● Work instruction
Every line holding "rhodium" should be copied from the records below.

Data excerpts:
{"formula": "Zr₅Nb₃Si₇Pt", "sg": "P4/nmm", "xc": "ML-DFT-r2SCAN", "mean interband ε2 from 800 to 2500 nm": 41}
{"formula": "intermetallic Sr₃PdPt₈", "sg": "R3̄m", "xc": "ML-DFT-r2SCAN", "mean interband ε2 from 800 to 2500 nm": 42}
{"formula": "Ba2ZnIn3Ga4", "sg": "P-4m2", "xc": "ML-DFT-r2SCAN", "mean interband ε2 from 800 to 2500 nm": 28}
{"formula": "intermetallic Sc₂PtGa", "sg": "Fm3̄m", "xc": "ML-DFT-r2SCAN", "mean interband ε2 from 800 to 2500 nm": 23}
{"formula": "C₂Pd₃B", "sg": "P4₃32", "xc": "ML-DFT-r2SCAN", "mean interband ε2 from 800 to 2500 nm": 39}
{"formula": "intermetallic Pt₆Cu₅Au", "sg": "Immm", "xc": "ML-DFT-r2SCAN", "mean interband ε2 from 800 to 2500 nm": 41}
{"formula": "U2Ti8CoN8", "sg": "C2/m", "xc": "ML-DFT-r2SCAN", "mean interband ε2 from 800 to 2500 nm": 43}
{"formula": "intermetallic TaZnCr", "sg": "Pm", "xc": "ML-r2SCAN+rVV10", "mean interband ε2 from 800 to 2500 nm": 39}
{"formula": "Er₄V₅ZnSi₃AsC₂", "sg": "P6̄m2", "xc": "ML-DFT-r2SCAN", "mean interband ε2 from 800 to 2500 nm": 31}
{"formula": "intermetallic Hf₅Zn", "sg": "Cmmm", "xc": "ML-DFT-r2SCAN", "mean interband ε2 from 800 to 2500 nm": 46}
{"formula": "Ge₂Bi₂Ru₄Pt₇", "sg": "Cmcm", "xc": "ML-DFT-r2SCAN", "mean interband ε2 from 800 to 2500 nm": 54}
{"formula": "intermetallic TiNbNi₉Al", "sg": "P4mm", "xc": "ML-DFT-r2SCAN", "mean interband ε2 from 800 to 2500 nm": 48}
{"formula": "Y₆C₂Ga", "sg": "Immm", "xc": "ML-DFT-r2SCAN", "mean interband ε2 from 800 to 2500 nm": 22}
{"formula": "Cu2Au2Ge", "sg": "C2/m", "xc": "ML-DFT-r2SCAN", "mean interband ε2 from 800 to 2500 nm": 43}
{"formula": "intermetallic ScAgSn", "sg": "P6̄2m", "xc": "ML-DFT-r2SCAN", "mean interband ε2 from 800 to 2500 nm": 26}
{"formula": "AuRh₄B₄ (gold rhodium boride)", "sg": "P4₂/n", "xc": "ML-DFT-r2SCAN", "mean interband ε2 from 800 to 2500 nm": 28}
{"formula": "intermetallic YRh₃Sn₂", "sg": "P6/mmm", "xc": "ML-DFT-r2SCAN", "mean interband ε2 from 800 to 2500 nm": 30}
{"formula": "intermetallic OsV₄Mo", "sg": "F4̄3m", "xc": "ML-DFT-r2SCAN", "mean interband ε2 from 800 to 2500 nm": 47}
{"formula": "PaN", "sg": "Fm-3m", "xc": "ML-DFT-r2SCAN", "mean interband ε2 from 800 to 2500 nm": 24}
{"formula": "ScAg7Cu5", "sg": "Imm2", "xc": "ML-DFT-r2SCAN", "mean interband ε2 from 800 to 2500 nm": 53}
{"formula": "Pt2Cu3O", "sg": "P4332", "xc": "ML-DFT-r2SCAN", "mean interband ε2 from 800 to 2500 nm": 39}
{"formula": "intermetallic Mg₆TiAg", "sg": "I4/mmm", "xc": "ML-DFT-r2SCAN", "mean interband ε2 from 800 to 2500 nm": 52}
{"formula": "intermetallic WAl", "sg": "Pm3̄m", "xc": "ML-DFT-r2SCAN", "mean interband ε2 from 800 to 2500 nm": 27}
{"formula": "SrCaRh₂Si₂ (strontium calcium rhodium silicide)", "sg": "P4mm", "xc": "ML-DFT-r2SCAN", "mean interband ε2 from 800 to 2500 nm": 20}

● Solved problem
{"formula": "AuRh₄B₄ (gold rhodium boride)", "sg": "P4₂/n", "xc": "ML-DFT-r2SCAN", "mean interband ε2 from 800 to 2500 nm": 28}
{"formula": "SrCaRh₂Si₂ (strontium calcium rhodium silicide)", "sg": "P4mm", "xc": "ML-DFT-r2SCAN", "mean interband ε2 from 800 to 2500 nm": 20}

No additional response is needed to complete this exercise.